WHAT THE EXERCISE ASKS:
Write out the following listing's lines from the one with "Ru -2.711 10.955 6" to the one with "Ru 6.801 0.807 12.448", exactly, with both included and no others.

GIVEN RECORDS:
--------------------
Te -4.56 -18.275 15.62
Te -2.283 -14.383 15.605
Te -6.783 -14.288 15.601
Te 0.044 -10.455 15.623
Te -4.453 -10.432 15.607
Te -2.259 -6.519 15.587
Te 0.006 -2.571 15.622
Cd -3.746 -17.801 18.237
Cd -0.777 -9.957 18.238
Cd -0.008 -3.524 18.232
Cd -6.684 -14.412 18.413
Cd -2.214 -14.216 18.419
Cd -4.625 -10.445 18.426
Cd -2.259 -6.52 18.426

One S vacancy (Cd35S6Te28, charge -1, atomic moments summing to 0.5 μB), relaxed in r2SCAN+rVV10:
69
Lattice="-9.0272 -7.8178 0 2.2568 -11.7267 0 0 -2.6059 18.4516" pbc="T T T"
Cd -6.71 -11.826 0.047
Cd -2.333 -11.654 0.015
Cd -4.494 -7.833 0.02
Cd -2.288 -4.028 0.056
Cd -4.583 -15.709 0.313
Cd 0.07 -7.826 0.305
S -0.099 -13.165 0.637
S -2.316 -9.122 0.646
S -4.477 -5.287 0.644
S -4.473 -12.998 0.664
S -6.731 -9.26 0.661
S 0.01 -5.13 0.653
Cd -6.775 -16.492 2.007
Cd -4.567 -12.966 3.216
Cd -0.008 -12.9 3.197
Cd -2.186 -9.153 3.196
Cd -6.789 -8.983 3.226
Cd -4.56 -5.258 3.198
Cd 0.04 -5.167 3.204
Te 0.275 -10.232 3.924
Te -4.762 -18.042 3.961
Te -6.768 -14.405 4.127
Te -2.251 -14.304 4.129
Te -4.517 -10.343 4.193
Te -2.249 -6.507 4.176
Te -0.014 -2.551 4.194
Cd 0.064 -10.396 6.72
Cd -4.544 -18.216 6.751
Cd -6.764 -14.339 6.928
Cd -2.256 -14.311 6.933
Cd -4.498 -10.404 6.998
Cd -2.251 -6.513 6.983
Cd -0.001 -2.574 7.001
Te -2.176 -11.683 7.915
Te -6.76 -19.49 7.963
Te -4.497 -15.654 7.961
Te -6.762 -11.731 7.988
Te 0.013 -7.853 7.966
Te -4.567 -7.773 7.956
Te -2.263 -3.898 8.015
Cd -2.216 -11.717 10.736
Cd -6.765 -19.516 10.775
Cd -4.518 -15.651 10.774

A slab (C30H35Ru100), relaxed in rev-vdW-DF2 with the first 50 atoms held:
165
Lattice="13.5531 0 0 -6.7765 11.7373 0 0 0 25" pbc="T T F"
Ru 0 1.565 6
Ru 2.711 1.565 6
Ru 5.421 1.565 6
Ru 8.132 1.565 6
Ru 10.842 1.565 6
Ru -1.355 3.912 6
Ru 1.355 3.912 6
Ru 4.066 3.912 6
Ru 6.777 3.912 6
Ru 9.487 3.912 6
Ru -2.711 6.26 6
Ru 0 6.26 6
Ru 2.711 6.26 6
Ru 5.421 6.26 6
Ru 8.132 6.26 6
Ru -4.066 8.607 6
Ru -1.355 8.607 6
Ru 1.355 8.607 6
Ru 4.066 8.607 6
Ru 6.776 8.607 6
Ru -5.421 10.955 6
Ru -2.711 10.955 6
Ru 0 10.955 6
Ru 2.711 10.955 6
Ru 5.421 10.955 6
Ru 1.355 0.782 8.138
Ru 4.066 0.782 8.138
Ru 6.777 0.782 8.138
Ru 9.487 0.782 8.138
Ru 12.198 0.782 8.138
Ru 0 3.13 8.138
Ru 2.711 3.13 8.138
Ru 5.421 3.13 8.138
Ru 8.132 3.13 8.138
Ru 10.843 3.13 8.138
Ru -1.355 5.477 8.138
Ru 1.355 5.477 8.138
Ru 4.066 5.477 8.138
Ru 6.777 5.477 8.138
Ru 9.487 5.477 8.138
Ru -2.711 7.825 8.138
Ru 0 7.825 8.138
Ru 2.711 7.825 8.138
Ru 5.421 7.825 8.138
Ru 8.132 7.825 8.138
Ru -4.066 10.172 8.138
Ru -1.355 10.172 8.138
Ru 1.355 10.172 8.138
Ru 4.066 10.172 8.138
Ru 6.777 10.172 8.138
Ru 0.008 1.564 10.265
Ru 2.698 1.555 10.28
Ru 5.423 1.55 10.268
Ru 8.125 1.565 10.259
Ru 10.852 1.569 10.267
Ru -1.357 3.913 10.271
Ru 1.353 3.913 10.26
Ru 4.065 3.904 10.29
Ru 6.777 3.91 10.265
Ru 9.492 3.921 10.281
Ru -2.719 6.256 10.259
Ru 0.009 6.259 10.27
Ru 2.712 6.262 10.272
Ru 5.418 6.264 10.258
Ru 8.133 6.255 10.267
Ru -4.067 8.605 10.27
Ru -1.348 8.617 10.282
Ru 1.357 8.613 10.3
Ru 4.06 8.594 10.269
Ru 6.779 8.602 10.287
Ru 5.423 10.948 10.276
Ru -5.416 10.954 10.287
Ru -2.707 10.951 10.254
Ru -0.001 10.963 10.289
Ru 2.7 10.953 10.269
Ru 4.051 0.8 12.303
Ru 9.487 0.762 12.341
Ru 12.202 0.77 12.333
Ru 2.728 3.107 12.306
Ru 5.398 3.104 12.311
Ru 10.85 3.137 12.307
Ru 8.111 3.153 12.342
Ru -1.354 5.467 12.338
Ru 1.364 5.472 12.317
Ru 6.778 5.479 12.31
Ru -2.73 7.834 12.326
Ru 0.011 7.837 12.331
Ru 8.119 7.82 12.312
Ru 6.785 10.132 12.336
Ru -4.049 10.167 12.331
Ru 1.355 10.152 12.32
Ru 4.045 10.168 12.312
Ru 1.364 0.772 12.416
Ru 6.801 0.807 12.448
Ru 0.004 3.115 12.42
Ru 4.065 5.43 12.401
Ru 5.415 7.805 12.366
Ru -1.378 10.166 12.4
Ru 9.505 5.498 12.47
Ru 2.684 7.818 12.458
H -1.192 11.306 14.098
C 9.301 2.188 14.346
C -1.607 7.013 14.33
C 12.524 1.028 14.449
C -2.925 7.601 14.441
H 6.48 9.986 14.425
C 0.272 0.361 14.542
C 9.083 0.764 14.458
C -0.761 2.475 14.466
C 0.657 2.689 14.528
C 8.025 2.884 14.466
C -1.713 5.571 14.45
C 3.378 5.649 14.483
C 4.784 5.976 14.457
C 2.625 6.926 14.523
C 4.942 7.442 14.466
C 3.578 8.007 14.546
C 7.635 0.575 14.586
C 1.304 1.361 14.573
C 6.991 1.851 14.625
H 10.254 2.632 14.628
C 10.394 5.277 14.577
C 9.665 6.507 14.594
H -0.699 7.569 14.597
C -1.673 10.43 14.62
H -3.701 11.364 14.736
H 5.556 5.304 14.839
H 4.009 10.104 14.81
H 5.153 2.993 14.888
H -1.472 3.182 14.882
H 2.995 4.73 14.931
H -3.117 8.568 14.898
H 9.78 0.114 14.98
H 11.686 0.62 15.021
H 2.276 1.229 15.047
H 1.112 3.568 14.988
H 7.93 3.844 14.976
H -0.95 5.014 14.999
H 1.643 7.005 14.996
H 7.869 7.648 14.964
C 7.106 10.689 15.047
H 10.018 4.398 15.093
H 5.726 7.89 15.086
H -5.437 10.277 15.116
H 0.443 11.438 15.079
C 3.363 9.314 15.246
H 2.32 9.653 15.181
C -2.952 10.75 15.23
H 7.695 5.91 15.305
H 5.045 1.294 15.421
C 5.715 2.162 15.358
C 8.393 6.756 15.353
H 0.104 9.388 15.545
C -0.919 9.751 15.648
H 6.624 10.634 16.044
H 3.644 9.226 16.315
H 5.966 2.479 16.389
H 8.634 6.953 16.416
C -2.979 10.266 16.534
C -1.711 9.638 16.778
H -4.727 11.25 17.345
C -4.079 10.384 17.545
H -4.726 9.488 17.562
H -1.423 9.163 17.718
H -3.668 10.499 18.559

A slab (C30H35Ru100), relaxed in rev-vdW-DF2 with the first 50 atoms held:
165
Lattice="13.5531 0 0 -6.7765 11.7373 0 0 0 25" pbc="T T F"
Ru 0 1.565 6
Ru 2.711 1.565 6
Ru 5.421 1.565 6
Ru 8.132 1.565 6
Ru 10.842 1.565 6
Ru -1.355 3.912 6
Ru 1.355 3.912 6
Ru 4.066 3.912 6
Ru 6.777 3.912 6
Ru 9.487 3.912 6
Ru -2.711 6.26 6
Ru 0 6.26 6
Ru 2.711 6.26 6
Ru 5.421 6.26 6
Ru 8.132 6.26 6
Ru -4.066 8.607 6
Ru -1.355 8.607 6
Ru 1.355 8.607 6
Ru 4.066 8.607 6
Ru 6.776 8.607 6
--------------------
EXERCISE OUTPUT:
Ru -2.711 10.955 6
Ru 0 10.955 6
Ru 2.711 10.955 6
Ru 5.421 10.955 6
Ru 1.355 0.782 8.138
Ru 4.066 0.782 8.138
Ru 6.777 0.782 8.138
Ru 9.487 0.782 8.138
Ru 12.198 0.782 8.138
Ru 0 3.13 8.138
Ru 2.711 3.13 8.138
Ru 5.421 3.13 8.138
Ru 8.132 3.13 8.138
Ru 10.843 3.13 8.138
Ru -1.355 5.477 8.138
Ru 1.355 5.477 8.138
Ru 4.066 5.477 8.138
Ru 6.777 5.477 8.138
Ru 9.487 5.477 8.138
Ru -2.711 7.825 8.138
Ru 0 7.825 8.138
Ru 2.711 7.825 8.138
Ru 5.421 7.825 8.138
Ru 8.132 7.825 8.138
Ru -4.066 10.172 8.138
Ru -1.355 10.172 8.138
Ru 1.355 10.172 8.138
Ru 4.066 10.172 8.138
Ru 6.777 10.172 8.138
Ru 0.008 1.564 10.265
Ru 2.698 1.555 10.28
Ru 5.423 1.55 10.268
Ru 8.125 1.565 10.259
Ru 10.852 1.569 10.267
Ru -1.357 3.913 10.271
Ru 1.353 3.913 10.26
Ru 4.065 3.904 10.29
Ru 6.777 3.91 10.265
Ru 9.492 3.921 10.281
Ru -2.719 6.256 10.259
Ru 0.009 6.259 10.27
Ru 2.712 6.262 10.272
Ru 5.418 6.264 10.258
Ru 8.133 6.255 10.267
Ru -4.067 8.605 10.27
Ru -1.348 8.617 10.282
Ru 1.357 8.613 10.3
Ru 4.06 8.594 10.269
Ru 6.779 8.602 10.287
Ru 5.423 10.948 10.276
Ru -5.416 10.954 10.287
Ru -2.707 10.951 10.254
Ru -0.001 10.963 10.289
Ru 2.7 10.953 10.269
Ru 4.051 0.8 12.303
Ru 9.487 0.762 12.341
Ru 12.202 0.77 12.333
Ru 2.728 3.107 12.306
Ru 5.398 3.104 12.311
Ru 10.85 3.137 12.307
Ru 8.111 3.153 12.342
Ru -1.354 5.467 12.338
Ru 1.364 5.472 12.317
Ru 6.778 5.479 12.31
Ru -2.73 7.834 12.326
Ru 0.011 7.837 12.331
Ru 8.119 7.82 12.312
Ru 6.785 10.132 12.336
Ru -4.049 10.167 12.331
Ru 1.355 10.152 12.32
Ru 4.045 10.168 12.312
Ru 1.364 0.772 12.416
Ru 6.801 0.807 12.448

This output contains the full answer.